Below are some entries. Repeat exactly the lines from the one with "In3NiCo2 (C2/m) by" through the one with "In4NAs2Bi (R3m) by", and only those.

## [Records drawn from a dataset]
--- START ---
{"compound": "bare Ru(0001) versus methylated amorphous SiO2 (a model of SiOCH), with 2.8 Si-CH3 and 1.4 OH per nm²", "system": "initial uptake of tricarbonyl(2,3-dimethylbutadiene)ruthenium after the inhibitor aniline (100 Pa; a full layer wherever it stays), precursor at 10 Pa", "method": "transition-state theory on rev-vdW-DF2//r²SCAN+rVV10 (no better than guessing on published processes)", "remark": "this method missed its lab check on sticking probabilities; first steps on ideal surfaces, not a film's selectivity; one patch of a glass that a learned potential made; the slab may have a lower form; this approach missed its lab check on selectivity; uptake on Ru(0001) may be too high; uptake on SiOCH is rough", "log10 of the uptake rate on Ru(0001) over that on SiOCH (150 °C)": 14.3}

We ran rev-vdW-DF2 on Pt on Ti(0001) in pseudomorphic registry (remark: the same calculation in r2SCAN+rVV10 missed its lab check on wetting; the slab's magnetism may be an artefact) and found that its energy change per atom on transferring metal from its unstrained bulk to monolayer 1 (negative when it wets) is -1.45 eV, its differential formation energy per atom of monolayer 2 (reference: unstrained bulk metal) is 0.36 eV, its differential formation energy per atom of monolayer 3 (reference: unstrained bulk metal) is 0.26 eV, its change in surface energy on adding the first monolayer, relative to the bulk metal is -3.16 J m⁻² and its overlayer-to-subsurface energy difference per atom, E_sub − E_surf, for the first ML capped by one substrate layer is 0.36 eV.
We ran rev-vdW-DF2 on Rh on Pd(100) in pseudomorphic registry (remark: the same calculation in r2SCAN+rVV10 missed its lab check on wetting) and found that its energy change per atom on transferring metal from its unstrained bulk to monolayer 1 (negative when it wets) is 0.59 eV, its differential formation energy per atom of monolayer 2 (reference: unstrained bulk metal) is -0.08 eV, its differential formation energy per atom of monolayer 3 (reference: unstrained bulk metal) is -0.01 eV, its change in surface energy on adding the first monolayer, relative to the bulk metal is 1.24 J m⁻², its binding energy per atom of the first monolayer relative to free atoms (positive = bound) is 5.52 eV and its overlayer-to-subsurface energy difference per atom, E_sub − E_surf, for the first ML capped by one substrate layer is -0.40 eV.
When Os on V(100) in pseudomorphic registry is calculated with r2SCAN+rVV10 (remark: this method missed its lab check on wetting; the slab's magnetism may be an artefact), the energy change per atom on transferring metal from its unstrained bulk to monolayer 1 (negative when it wets) is -0.37 eV, the differential formation energy per atom of monolayer 2 (reference: unstrained bulk metal) is 1.14 eV, the differential formation energy per atom of monolayer 3 (reference: unstrained bulk metal) is 0.39 eV, the change in surface energy on adding the first monolayer, relative to the bulk metal is -0.67 J m⁻², the binding energy per atom of the first monolayer relative to free atoms (positive = bound) is 8.93 eV and the overlayer-to-subsurface energy difference per atom, E_sub − E_surf, for the first ML capped by one substrate layer is -0.68 eV.
We ran GGA-PBEsol on Mo on Pd(110) in pseudomorphic registry (remark: the same calculation in r2SCAN+rVV10 missed its lab check on wetting) and found that its energy change per atom on transferring metal from its unstrained bulk to monolayer 1 (negative when it wets) is 0.76 eV, its differential formation energy per atom of monolayer 2 (reference: unstrained bulk metal) is 0.05 eV, its differential formation energy per atom of monolayer 3 (reference: unstrained bulk metal) is 0.37 eV, its change in surface energy on adding the first monolayer, relative to the bulk metal is 1.15 J m⁻², its binding energy per atom of the first monolayer relative to free atoms (positive = bound) is 6.36 eV and its overlayer-to-subsurface energy difference per atom, E_sub − E_surf, for the first ML capped by one substrate layer is -0.99 eV.
When a coherently strained Mg film on clean Ti-terminated TiN(111) is calculated with GGA-PBEsol (remark: the same calculation in r2SCAN+rVV10 missed its lab check on wetting; the slab's magnetism may be an artefact), the energy change per atom on transferring metal from its unstrained bulk to monolayer 1 (negative when it wets) is -0.63 eV, the differential formation energy per atom of monolayer 2 (reference: unstrained bulk metal) is -0.05 eV, the differential formation energy per atom of monolayer 3 (reference: unstrained bulk metal) is 0.01 eV, the change in surface energy on adding the first monolayer, relative to the bulk metal is -1.31 J m⁻² and the binding energy per atom of the first monolayer relative to free atoms (positive = bound) is 2.35 eV.
We ran rev-vdW-DF2 on pseudomorphic Au/TiC(100) with a clean substrate surface (remark: the same calculation in r2SCAN+rVV10 missed its lab check on wetting) and found that its energy change per atom on transferring metal from its unstrained bulk to monolayer 1 (negative when it wets) is 0.39 eV, its differential formation energy per atom of monolayer 2 (reference: unstrained bulk metal) is -0.44 eV, its differential formation energy per atom of monolayer 3 (reference: unstrained bulk metal) is 0.08 eV, its change in surface energy on adding the first monolayer, relative to the bulk metal is 0.67 J m⁻² and its binding energy per atom of the first monolayer relative to free atoms (positive = bound) is 2.98 eV.
We ran GGA-PBEsol on Ni on Cu(100) in pseudomorphic registry (remark: the same calculation in r2SCAN+rVV10 missed its lab check on wetting) and found that its energy change per atom on transferring metal from its unstrained bulk to monolayer 1 (negative when it wets) is 0.44 eV, its differential formation energy per atom of monolayer 2 (reference: unstrained bulk metal) is -0.08 eV, its differential formation energy per atom of monolayer 3 (reference: unstrained bulk metal) is 0.01 eV, its change in surface energy on adding the first monolayer, relative to the bulk metal is 1.10 J m⁻², its binding energy per atom of the first monolayer relative to free atoms (positive = bound) is 5.02 eV and its overlayer-to-subsurface energy difference per atom, E_sub − E_surf, for the first ML capped by one substrate layer is -0.38 eV.

DFT results

InCu2Zr (Pmmm) by PBEsol -> bulk elastic modulus 115 GPa
MoWSe6 (C2/m) by PET-OMAD-S (machine-learned potential) -> bulk elastic modulus 75 GPa
Al2SrP2 (P63/mmc) by PBEsol -> bulk elastic modulus 68 GPa
In3NiCo2 (C2/m) by r2SCAN -> bulk elastic modulus 126 GPa
RhCaO6Cl (P312) by PBEsol -> bulk elastic modulus 107 GPa
AlInPt6 (P4/mmm) by HSE06 -> bulk elastic modulus 232 GPa
Sc2Br4ICl (Cm) by PET-OMat-S+D3(BJ) (machine-learned potential) -> bulk elastic modulus 15 GPa
In4NAs2Bi (R3m) by PET-OMAD-S (machine-learned potential) -> bulk elastic modulus 53 GPa
LaCu2BiO2Se2 (P4mm) by AM05 -> bulk elastic modulus 82 GPa
InZnTlI2Br4 (C2) by PET-OMAD-S+D3(BJ) (machine-learned potential) -> bulk elastic modulus 23 GPa
TlHIBr (Ima2) by PBEsol -> bulk elastic modulus 15 GPa
InGaB2As4 (Amm2) by PBEsol -> bulk elastic modulus 87 GPa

Simulation summary

crystal	space group	functional	result
Ca₂Ni₂In	C2/c	DFT (r2SCAN)	ε2 at 3 eV excluding the intraband (Drude) term 8.9; ε2 at 5 eV excluding the intraband (Drude) term 3.1
AgSn2As3	Cc	hybrid DFT (HSE06)	theoretical band gap with SOC 0.00 eV
Ho₂(CO₃)(OH)₄	P2₁/c	r²SCAN+rVV10	occupation n_5d per Ho atom 1.2; VBM-referenced center of mass of the occupied Ho 5d partial DOS -2.87 eV; occupation n_1s per H atom 0.3; VBM-referenced center of mass of the occupied H 1s partial DOS -5.08 eV; occupation n_2p per C atom 1.4; VBM-referenced center of mass of the occupied C 2p partial DOS -5.67 eV
CrFe₂Ir₉	P4/mmm	DFT (r2SCAN)	average Bader volume per Cr atom 8.6 Å3; average Bader volume per Fe atom 9.1 Å3; average Bader volume per Ir atom 15.4 Å3
Sc₆Ga₅Al	Immm	DFT (r2SCAN)	volume per atom 19 Å3/atom
OsOF₄	P2₁/c	r²SCAN+rVV10	volume per atom 13 Å3/atom
C₃H₆Br₂Cu₂N₆	P2₁/m	r²SCAN + SOC	spin splitting of the valence band 0.00 meV; VB spin-splitting coefficient α 0.00 eV Å; CB spin splitting 0.00 meV; spin-splitting parameter α of the conduction band 0.00 eV Å
Sc₃Rh₂In₃	P6̄2m	DFT (r2SCAN)	real part of the dielectric constant at a wavelength of 633 nm -4.0; imaginary part of the dielectric constant at a wavelength of 633 nm 14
--- END ---
## [Final answer]
In3NiCo2 (C2/m) by r2SCAN -> bulk elastic modulus 126 GPa
RhCaO6Cl (P312) by PBEsol -> bulk elastic modulus 107 GPa
AlInPt6 (P4/mmm) by HSE06 -> bulk elastic modulus 232 GPa
Sc2Br4ICl (Cm) by PET-OMat-S+D3(BJ) (machine-learned potential) -> bulk elastic modulus 15 GPa
In4NAs2Bi (R3m) by PET-OMAD-S (machine-learned potential) -> bulk elastic modulus 53 GPa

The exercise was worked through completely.